• **Task instructions**
Pick out every line in the data below that holds "patch".

• **Data listing**
"""
Simulation summary

[r2SCAN on r2SCAN+rVV10 geometries] (0001) surface of β-Si3N4 with NH2 and NH coverages of 6.0 and 6.0 nm⁻², C atom (in C2H7GaN; bonded to 2 H, C and Ga) of the adsorbed product of the step N-GaEt2* + NH3 → N-GaEt(NH2)* + C2H6 (earlier: GaEt3 binds at N-H and loses Et as C2H6), coverage 0.67 per nm² (remark: the product may have lower forms): Bader charge of C (ground state) = -0.33 e, Bader charge of C (with the core hole, counting its charge) = -1.16 e, adsorbate's gain of Bader electrons with the core hole (which overstates the charge transfer) = 0.19
[r2SCAN on r2SCAN+rVV10 geometries] clean α-Al2O3(0001), C atom (bonded to 3 H and N; one of 3 alike) of intact adsorbed NMe3, coverage 0.73 per nm²: Bader charge of C (ground state) = 0.27 e, Bader charge of C (with the core hole, counting its charge) = -0.81 e, adsorbate's gain of Bader electrons with the core hole (which overstates the charge transfer) = 0.08
[r2SCAN on r2SCAN+rVV10 geometries] pristine CoSi2(111) terminated by a complete Si–Co–Si triple layer, C atom (bonded to H, 2 C and Zr; one of 5 alike) of intact adsorbed ZrCp(NMe2)3, coverage 0.91 per nm² (remark: the hole is probably overscreened in this small cell; a charge-transfer final state, so the main line may lie higher): Bader charge of C (with the core hole, counting its charge) = -1.29 e, adsorbate's gain of Bader electrons with the core hole (which overstates the charge transfer) = 0.78
[r2SCAN on r2SCAN+rVV10 geometries] bare Pnma-NiSi(010) (shortest cell edge along b), C atom (bonded to 2 O and C, and to Si of the surface) of intact adsorbed CF3COOH, coverage 0.89 per nm² (remark: the thin slab distorts; the surface is metastable, as it has a lower form; at best metastable, as a reacted form is lower): Bader charge of C (ground state) = 0.60 e, Bader charge of C (with the core hole, counting its charge) = -0.13 e, adsorbate's gain of Bader electrons with the core hole (which overstates the charge transfer) = 0.47
[r2SCAN on r2SCAN+rVV10 geometries] monoclinic HfO2(-111) hydroxylated to 2.3 bridged and 2.3 terminal OH groups/nm², C atom (in C2H3O2; bonded to 2 O and C) of reacted acetic acid (split into C2H3O2 (on Hf) and H (on O)), coverage 0.76 per nm² (remark: other products may be lower): Bader charge of C (ground state) = 1.65 e
[r2SCAN on r2SCAN+rVV10 geometries] clean Mo(110), C atom (in C6H18HfN3; bonded to 3 H and N; C-N 1.47 Å; one of 5 alike) of the adsorbed product of the step Hf(NMe2)4 → Hf(NMe2)3* + NMe2*, coverage 0.89 per nm² (remark: the product may have lower forms): Bader charge of C (ground state) = 0.26 e, Bader charge of C (with the core hole, counting its charge) = -0.80 e, adsorbate's gain of Bader electrons with the core hole (which overstates the charge transfer) = 0.60, range of the initial-state C 1s shifts over the like atoms (highest less lowest) = 0.44 eV
[r²SCAN] 4H-SiC in P63mc, interstitial B, 4H polytype, charge +3: Bader charge of C (mean over 4 atoms 1.7 Å from the defect's centre) = -2.74 e, Bader charge of Si (mean over 6 atoms 2.3 Å from the defect's centre) = 2.75 e, Bader charge of C (mean over 5 atoms 3.6 Å from the defect's centre) = -2.73 e
[r2SCAN on r2SCAN+rVV10 geometries] amorphous SiO2 with 4.1 Si-CH3 per nm², C atom (in C7H6O; bonded to H and 2 C; one of 5 alike) of reacted benzaldehyde (turned into C8H9O (with CH3 from the slab, on Si)), coverage 0.69 per nm² (remark: one small patch, and a learned potential made the glass; other products may be lower): Bader charge of C (ground state) = -0.16 e, Bader charge of C (with the core hole, counting its charge) = -1.23 e, adsorbate's gain of Bader electrons with the core hole (which overstates the charge transfer) = 0.13, range of the initial-state C 1s shifts over the like atoms (highest less lowest) = 0.09 eV
[r2SCAN on r2SCAN+rVV10 geometries] Ir(111), with a quarter layer of O in fcc hollows (2×2), C atom (in C3H5O; bonded to 2 H and 2 C) of reacted EtCOOH (split into C3H5O (on Ir and O) and OH (on Ir)), coverage 0.98 per nm² (remark: other products may be lower): Bader charge of C (ground state) = 0.04 e, Bader charge of C (with the core hole, counting its charge) = -1.08 e, adsorbate's gain of Bader electrons with the core hole (which overstates the charge transfer) = 0.49
[r2SCAN on r2SCAN+rVV10 geometries] clean TiN(100) slab, C atom (in CO; bonded to O, and to Ti of the surface) of the adsorbed product of the step Ru(dmbd)(CO)3 → Ru(dmbd)(CO)2* + CO* (dmbd = 2,3-dimethylbutadiene), coverage 0.86 per nm² (remark: the product may have lower forms): Bader charge of C (ground state) = 0.92 e, Bader charge of C (with the core hole, counting its charge) = 0.22 e, adsorbate's gain of Bader electrons with the core hole (which overstates the charge transfer) = 1.11
[r2SCAN on r2SCAN+rVV10 geometries] (0001) surface of ruthenium with every fcc hollow occupied by one hydrogen atom, C atom (in C2H7N, which has no bond to the surface; bonded to 3 H and N; one of 2 alike) of reacted Sn(NMe2)4 (split into C6H18N3Sn (on Ru) and C2H7N (with H from the slab, with no bond to the surface)), coverage 0.99 per nm² (remark: other products may be lower): Bader charge of C (ground state) = 0.34 e, range of the initial-state C 1s shifts over the like atoms (highest less lowest) = 0.06 eV
[r2SCAN on r2SCAN+rVV10 geometries] amorphous InGaZnO4 bearing 6.9 OH groups per square nanometer, C atom (bonded to H and 2 C; one of 5 alike) of intact adsorbed aniline, coverage 0.86 per nm² (remark: one small patch, and a learned potential made the glass; the surface is metastable, as it has a lower form): Bader charge of C (ground state) = -0.01 e, Bader charge of C (with the core hole, counting its charge) = -1.25 e, adsorbate's gain of Bader electrons with the core hole (which overstates the charge transfer) = 0.13, range of the initial-state C 1s shifts over the like atoms (highest less lowest) = 0.18 eV
[r2SCAN on r2SCAN+rVV10 geometries] pristine p(2×2)-reconstructed Si(100) with buckled dimers, C atom (bonded to 3 H and S) of intact adsorbed MeSH, coverage 0.85 per nm² (remark: at best metastable, as a reacted form is lower; less sure, as electrons probably drifted into a level that the hole pulls down): Bader charge of C (with the core hole, counting its charge) = -1.14 e, adsorbate's gain of Bader electrons with the core hole (which overstates the charge transfer) = 0.36
[r2SCAN on r2SCAN+rVV10 geometries] (-111)-oriented monoclinic ZrO2 after surface hydroxylation (4.5 × 10¹⁴ OH/cm² in bridging sites), C atom (in C3H9Si; bonded to 3 H and Si; one of 3 alike) of reacted SiMe3Cl (split into C3H9Si (on O) and Cl (on Zr)), coverage 0.75 per nm² (remark: other products may be lower): Bader charge of C (ground state) = -0.79 e, Bader charge of C (with the core hole, counting its charge) = -1.41 e, adsorbate's gain of Bader electrons with the core hole (which overstates the charge transfer) = 0.10, range of the initial-state C 1s shifts over the like atoms (highest less lowest) = 0.26 eV
[r2SCAN on r2SCAN+rVV10 geometries] clean C54-TiSi2(001) slab, C atom (bonded to 2 C and F, and to Si of the surface) of intact adsorbed hexafluorobutadiene, coverage 0.64 per nm² (remark: the thin slab distorts; the surface is metastable, as it has a lower form; at best metastable, as a reacted form is lower): Bader charge of C (ground state) = -0.10 e, Bader charge of C (with the core hole, counting its charge) = -0.89 e, adsorbate's gain of Bader electrons with the core hole (which overstates the charge transfer) = 1.02
[r2SCAN on r2SCAN+rVV10 geometries] clean RuAl(110) slab, C atom (bonded to 3 H and N; one of 2 alike) of intact adsorbed SiMe3(NMe2), coverage 1.00 per nm²: Bader charge of C (ground state) = 0.30 e, Bader charge of C (with the core hole, counting its charge) = -0.82 e, adsorbate's gain of Bader electrons with the core hole (which overstates the charge transfer) = 0.39, range of the initial-state C 1s shifts over the like atoms (highest less lowest) = 0.08 eV
[r2SCAN on r2SCAN+rVV10 geometries] hydroxylated (0001) slab of hexagonal La2O3 (OH coverage: 10.0 nm⁻²), C atom (in C9H17N2Zr; bonded to 3 H and N; one of 4 alike) of the adsorbed product of the step O-H* + ZrCp(NMe2)3 → O-Zr(C5H5)(NMe2)2* + HNMe2, coverage 0.83 per nm² (remark: one of several forms of this termination; the surface is metastable, as it has a lower form; the product may have lower forms; a little less sure, as it converged slowly): Bader charge of C (with the core hole, counting its charge) = -0.75 e, adsorbate's gain of Bader electrons with the core hole (which overstates the charge transfer) = 0.12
"""
• **Response**
[r2SCAN on r2SCAN+rVV10 geometries] amorphous SiO2 with 4.1 Si-CH3 per nm², C atom (in C7H6O; bonded to H and 2 C; one of 5 alike) of reacted benzaldehyde (turned into C8H9O (with CH3 from the slab, on Si)), coverage 0.69 per nm² (remark: one small patch, and a learned potential made the glass; other products may be lower): Bader charge of C (ground state) = -0.16 e, Bader charge of C (with the core hole, counting its charge) = -1.23 e, adsorbate's gain of Bader electrons with the core hole (which overstates the charge transfer) = 0.13, range of the initial-state C 1s shifts over the like atoms (highest less lowest) = 0.09 eV
[r2SCAN on r2SCAN+rVV10 geometries] amorphous InGaZnO4 bearing 6.9 OH groups per square nanometer, C atom (bonded to H and 2 C; one of 5 alike) of intact adsorbed aniline, coverage 0.86 per nm² (remark: one small patch, and a learned potential made the glass; the surface is metastable, as it has a lower form): Bader charge of C (ground state) = -0.01 e, Bader charge of C (with the core hole, counting its charge) = -1.25 e, adsorbate's gain of Bader electrons with the core hole (which overstates the charge transfer) = 0.13, range of the initial-state C 1s shifts over the like atoms (highest less lowest) = 0.18 eV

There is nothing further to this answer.